Task objective
Below this sentence is a listing; return exactly its lines from the one with "Task: estimate the LDA result for the" to the one with "Task: estimate the r2SCAN+rVV10", both kept, and nothing more.

---------- Information

First-principles data

Task: estimate the PBEsol result for the PtSiS(100) surface in Pca2_1, No. 29 (slab thickness = 5.8 Å).
Answer: surface energy 0.67 J m⁻²

Task: estimate the LDA result for the (100) surface of BaPtZn3 in I4mm (8.8 Å film) (remark: doubtful: it includes the strain energy of another functional's geometry).
Answer: surface energy 1.08 J m⁻²

Q: What does PBEsol give for a slab model of the (11-20) surface of Y2PtTe (roughly 10 angstroms thick, using the ordered phase's crystallographic axes)?
A: The electron work function is 3.47 eV.

Task: estimate the r2SCAN+rVV10 result for N substituting for O (3-fold site) in SrCu2O3 in Cmmm (1 in 18).
Answer: density of states N(E) averaged over approximately EF ± 0.4 eV 0.323 states/eV per atom

Task: estimate the LDA result for KHCl2 in C2/m.
Answer: calculated band gap 5.08 eV

Task: estimate the LDA result for AgGaP2SeS5 in P1, No. 1 (remark: doubtful: it includes the strain energy of another functional's geometry).
Answer: E_mix (ref. AgGaP2S6 and AgGaP2Se6, both C2) 1.287 meV per atom

Task: estimate the HSE06 result for the ZrAuZn2(110) surface in F-43m, No. 216 (slab thickness = 6.8 Å).
Answer: electron work function 4.19 eV

Q: What does r2SCAN+rVV10 give for Hg substituting for Cd (next to 1 S and 3 Se) in Mg2Cd2S3Se in R3m (1 in 8)?
A: The calculated widest DOS gap near the Fermi level EF is 1.540 eV and the calculated ε(lowest unoccupied) − ε(highest occupied) is 1.540 eV.

Task: estimate the PBEsol result for Au7In6Sn2 in R3.
Answer: density of states N(E) averaged over approximately EF ± 0.4 eV 0.380 states/eV per atom

Q: What does HISS give for the Hf3Al2(100) surface in P4_2/mnm, No. 136 (slab thickness = 11.2 Å)?
A: The density of states N(E) averaged over approximately EF ± 0.2 eV is 0.698 states/eV per atom.

Q: What does r2SCAN+D3(BJ)+SOC give for the HgZnS2(010) surface in Pmn2_1, No. 31 (slab thickness = 8.0 Å) (remark: doubtful: it includes the strain energy of another functional's geometry)?
A: The surface energy is 0.41 J m⁻².

Q: What does HSE06 give for a Mg-on-Nb substitution (Mg_Nb) (site 2 of 2) in monoclinic niobium ditelluride (sublattice concentration 1/9) (remark: doubtful: it includes the strain energy of another functional's geometry)?
A: The ΔE_sub is 1.32 eV.

Q: What does r2SCAN give for the BaCaZn(101) surface in P4/nmm, No. 129 (slab thickness = 11.1 Å)?
A: The surface energy is 0.58 J m⁻².

Task: estimate the r2SCAN+SOC result for Tm2Pd2In in P4/mbm, No. 127.
Answer: calculated band gap 0.00 eV

Task: estimate the r2SCAN result for HfZr2N in Cmc2_1, No. 36.
Answer: formation enthalpy -1.04 eV atom⁻¹

Q: What does r2SCAN give for a Cl-on-F substitution (Cl_F) (site 2 of 3) in Pd2F5 in P-1, No. 2 (sublattice concentration 1/20) (remark: doubtful: it includes the strain energy of another functional's geometry)?
A: The ΔE_sub is 1.28 eV.

Task: estimate the PBEsol result for a Mo-on-Zr substitution (Mo_Zr) (8-fold site) in Zr5Si3N in P6_3/mcm, No. 193 (sublattice concentration 1/20).
Answer: density of states N(E) averaged over approximately EF ± 0.4 eV 0.398 states/eV per atom

Q: What does r2SCAN give for neutral interstitial C (C_i) in HfZr3 in Pmm2, No. 25 (32-atom simulation cell)?
A: The density of states N(E) averaged over approximately EF ± 0.4 eV is 0.867 states/eV per atom.

Task: estimate the r2SCAN result for Ti12AlCd3P2 in P-6.
Answer: density ρ 5.409 g/cm3, nearest-neighbor distance averaged over all atoms 2.630 Å, a 7.330 Å, c-axis lattice parameter 6.601 Å, average distance between Cd and its 11 nearest neighbours 2.927 Å and average distance between Al and its 11 nearest neighbours 2.871 Å

Q: What does PBEsol give for the Mn3FeNi2(110) surface in P4/mmm, No. 123 (slab thickness = 8.1 Å) (remark: doubtful)?
A: The nearest-neighbor distance averaged over all atoms is 2.387 Å, the slab thickness between the outermost nuclei is 6.337 Å and the minimum interatomic distance is 2.277 Å.

Q: What does r2SCAN+SOC give for a neutral C self-interstitial (C_i) in Ta2VMoC2 in P3m1, No. 156 (24-atom simulation cell, with respect to the elemental phases) (remark: doubtful: it includes the strain energy of another functional's geometry)?
A: The defect formation enthalpy ΔHf is -0.18 eV.

Q: What does mBEEF give for Ca2Pt2In3Sn in Cm, No. 8?
A: The density of states N(E) averaged over approximately EF ± 0.4 eV is 0.346 states/eV per atom.

Task: estimate the r2SCAN result for a slab model of the (10-11) surface of HfB2 (hafnium diboride) (~15 Å thick, outermost Hf replaced by Zr).
Answer: density of states N(E) averaged over approximately EF ± 0.2 eV 0.168 states/eV per atom

Q: What does r2SCAN give for ZrSc17As6P9S3 in P1, No. 1?
A: The a is 8.467 Å, the b-axis length is 10.01 Å and the c-axis lattice parameter is 10.01 Å.

Q: What does PBEsol give for the GdO2(010) surface in C2/m, No. 12 (slab thickness = 3.9 Å)?
A: The surface energy is 1.11 J m⁻².

Q: What does GAM give for the K2CaBr4(100) surface in C2/m, No. 12 (slab thickness = 6.1 Å)?
A: The calculated band gap is 4.02 eV.

Q: What does HSE06 give for the (100) surface of LaBiTe in Pnma (8.0 Å film)?
A: The calculated band gap is 0.00 eV.

Task: estimate the PBEsol result for the MnRhNiAl(110) surface in F-43m, No. 216 (slab thickness = 6.2 Å).
Answer: nearest-neighbor distance averaged over all atoms 2.481 Å, slab thickness between the outermost nuclei 4.299 Å and minimum interatomic distance 2.403 Å

Task: estimate the PBEsol result for the neutral Pd vacancy (V_Pd) in CoPdSi4 in R-3m, No. 166 (24-atom simulation cell, with respect to the elemental phases).
Answer: defect formation enthalpy ΔHf 2.57 eV

Task: estimate the HISS result for the RbHgF2Br(110) surface in P2_1/m, No. 11 (slab thickness = 15.6 Å).
Answer: EA 3.66 eV

Task: estimate the rVV10 result for the neutral Te vacancy (V_Te) (site 1 of 3) in TaW3Se5Te3 in P3m1, No. 156 (48-atom simulation cell) (remark: doubtful: the cells may differ in a second way, such as a distortion that only some of them made, so their differences needn't come from the stated change).
Answer: density of states N(E) averaged over approximately EF ± 0.4 eV 0.332 states/eV per atom

Task: estimate the HSE06 result for a N-on-S substitution (N_S) (site 8 of 9) in a sheet of W2Mo3S9Se (x_N = 11.1%).
Answer: calculated widest DOS gap near the Fermi level EF 0.405 eV and calculated ε(lowest unoccupied) − ε(highest occupied) 0.000 eV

--------------------

Solved problem
Task: estimate the LDA result for the (100) surface of BaPtZn3 in I4mm (8.8 Å film) (remark: doubtful: it includes the strain energy of another functional's geometry).
Answer: surface energy 1.08 J m⁻²

Q: What does PBEsol give for a slab model of the (11-20) surface of Y2PtTe (roughly 10 angstroms thick, using the ordered phase's crystallographic axes)?
A: The electron work function is 3.47 eV.

Task: estimate the r2SCAN+rVV10 result for N substituting for O (3-fold site) in SrCu2O3 in Cmmm (1 in 18).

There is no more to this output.